## DESCRIPTION OF THE TASK
Once the line containing "## HF pathway" is found in the records below, return it and each following line exactly, up to and including the line containing "B3LYP-D4/C-PCM results", and nothing else.

## PROVIDED MATERIAL
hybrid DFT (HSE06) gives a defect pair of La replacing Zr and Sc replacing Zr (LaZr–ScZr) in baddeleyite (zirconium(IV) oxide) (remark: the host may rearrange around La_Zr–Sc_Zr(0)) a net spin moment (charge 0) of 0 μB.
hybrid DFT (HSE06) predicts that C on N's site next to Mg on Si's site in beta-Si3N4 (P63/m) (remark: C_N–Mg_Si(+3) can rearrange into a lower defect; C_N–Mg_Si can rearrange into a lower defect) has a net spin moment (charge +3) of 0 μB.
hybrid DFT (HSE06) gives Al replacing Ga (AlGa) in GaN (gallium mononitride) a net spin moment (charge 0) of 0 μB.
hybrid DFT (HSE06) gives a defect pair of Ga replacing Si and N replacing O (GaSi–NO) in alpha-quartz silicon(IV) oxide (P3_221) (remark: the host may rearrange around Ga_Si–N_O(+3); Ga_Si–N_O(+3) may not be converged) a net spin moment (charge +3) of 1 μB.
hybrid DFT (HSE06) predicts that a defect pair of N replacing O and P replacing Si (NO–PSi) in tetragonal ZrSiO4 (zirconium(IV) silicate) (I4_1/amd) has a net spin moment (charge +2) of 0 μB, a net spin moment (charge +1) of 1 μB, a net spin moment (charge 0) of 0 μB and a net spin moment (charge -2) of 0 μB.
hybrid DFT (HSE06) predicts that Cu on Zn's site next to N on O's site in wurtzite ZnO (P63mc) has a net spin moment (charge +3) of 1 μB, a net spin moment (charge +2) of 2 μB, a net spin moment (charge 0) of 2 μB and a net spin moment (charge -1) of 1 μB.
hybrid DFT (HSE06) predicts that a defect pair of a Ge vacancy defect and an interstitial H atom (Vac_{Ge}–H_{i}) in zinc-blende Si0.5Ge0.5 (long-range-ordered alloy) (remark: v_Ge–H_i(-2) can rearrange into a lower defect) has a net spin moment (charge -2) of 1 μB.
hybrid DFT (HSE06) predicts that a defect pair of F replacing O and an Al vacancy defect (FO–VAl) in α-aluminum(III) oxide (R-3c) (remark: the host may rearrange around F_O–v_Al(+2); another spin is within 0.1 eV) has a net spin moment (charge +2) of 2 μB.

---

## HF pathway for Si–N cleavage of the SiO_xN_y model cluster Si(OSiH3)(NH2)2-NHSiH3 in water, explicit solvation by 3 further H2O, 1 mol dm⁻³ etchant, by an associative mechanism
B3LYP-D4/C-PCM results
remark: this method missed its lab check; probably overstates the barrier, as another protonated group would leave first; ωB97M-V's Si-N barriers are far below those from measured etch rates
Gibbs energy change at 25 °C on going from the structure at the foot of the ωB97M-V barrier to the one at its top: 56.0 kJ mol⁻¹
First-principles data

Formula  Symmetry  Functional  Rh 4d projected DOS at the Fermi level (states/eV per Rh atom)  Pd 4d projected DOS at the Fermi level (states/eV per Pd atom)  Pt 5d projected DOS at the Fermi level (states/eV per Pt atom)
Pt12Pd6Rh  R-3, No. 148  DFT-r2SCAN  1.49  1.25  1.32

## TASK SOLUTION
## HF pathway for Si–N cleavage of the SiO_xN_y model cluster Si(OSiH3)(NH2)2-NHSiH3 in water, explicit solvation by 3 further H2O, 1 mol dm⁻³ etchant, by an associative mechanism
B3LYP-D4/C-PCM results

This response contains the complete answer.